What you should do.
Take every line from the listing below that includes "r²SCAN" and copy it.

Extracted records.
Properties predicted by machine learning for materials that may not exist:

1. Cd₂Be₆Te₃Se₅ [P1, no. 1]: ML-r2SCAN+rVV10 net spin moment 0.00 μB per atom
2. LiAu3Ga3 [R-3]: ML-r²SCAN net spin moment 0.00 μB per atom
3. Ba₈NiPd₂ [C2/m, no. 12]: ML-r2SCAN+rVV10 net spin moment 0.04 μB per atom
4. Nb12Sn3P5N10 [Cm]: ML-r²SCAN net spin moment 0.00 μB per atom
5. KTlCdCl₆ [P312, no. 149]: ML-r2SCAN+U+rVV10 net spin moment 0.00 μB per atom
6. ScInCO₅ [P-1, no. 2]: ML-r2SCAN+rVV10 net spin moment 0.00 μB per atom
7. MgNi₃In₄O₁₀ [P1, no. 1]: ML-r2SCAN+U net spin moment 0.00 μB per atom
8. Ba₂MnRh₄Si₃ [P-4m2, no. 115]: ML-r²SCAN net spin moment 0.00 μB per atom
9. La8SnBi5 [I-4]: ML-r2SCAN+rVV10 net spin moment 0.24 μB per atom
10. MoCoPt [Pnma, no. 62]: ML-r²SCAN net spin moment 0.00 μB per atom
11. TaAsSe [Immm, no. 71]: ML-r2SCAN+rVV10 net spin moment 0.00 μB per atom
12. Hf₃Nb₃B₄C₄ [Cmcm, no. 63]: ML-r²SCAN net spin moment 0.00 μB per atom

==

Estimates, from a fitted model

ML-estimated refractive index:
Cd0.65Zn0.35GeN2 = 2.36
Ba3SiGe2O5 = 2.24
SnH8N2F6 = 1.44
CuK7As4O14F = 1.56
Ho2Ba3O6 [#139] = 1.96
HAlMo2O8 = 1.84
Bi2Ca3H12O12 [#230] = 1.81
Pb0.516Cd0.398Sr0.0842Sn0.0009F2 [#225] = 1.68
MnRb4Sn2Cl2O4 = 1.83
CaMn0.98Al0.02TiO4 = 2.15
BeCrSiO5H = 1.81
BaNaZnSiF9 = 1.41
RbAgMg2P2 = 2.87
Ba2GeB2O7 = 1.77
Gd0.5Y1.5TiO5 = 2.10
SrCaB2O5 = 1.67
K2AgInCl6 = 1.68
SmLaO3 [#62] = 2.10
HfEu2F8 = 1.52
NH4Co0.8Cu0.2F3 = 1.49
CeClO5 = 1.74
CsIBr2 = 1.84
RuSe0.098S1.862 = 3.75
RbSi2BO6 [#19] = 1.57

--

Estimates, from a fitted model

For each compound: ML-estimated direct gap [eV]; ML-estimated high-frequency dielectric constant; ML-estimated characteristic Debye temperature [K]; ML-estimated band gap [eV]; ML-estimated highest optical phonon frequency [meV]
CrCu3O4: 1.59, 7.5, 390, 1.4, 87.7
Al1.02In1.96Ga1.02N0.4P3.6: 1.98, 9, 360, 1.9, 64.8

Response to this task.
2. LiAu3Ga3 [R-3]: ML-r²SCAN net spin moment 0.00 μB per atom
4. Nb12Sn3P5N10 [Cm]: ML-r²SCAN net spin moment 0.00 μB per atom
8. Ba₂MnRh₄Si₃ [P-4m2, no. 115]: ML-r²SCAN net spin moment 0.00 μB per atom
10. MoCoPt [Pnma, no. 62]: ML-r²SCAN net spin moment 0.00 μB per atom
12. Hf₃Nb₃B₄C₄ [Cmcm, no. 63]: ML-r²SCAN net spin moment 0.00 μB per atom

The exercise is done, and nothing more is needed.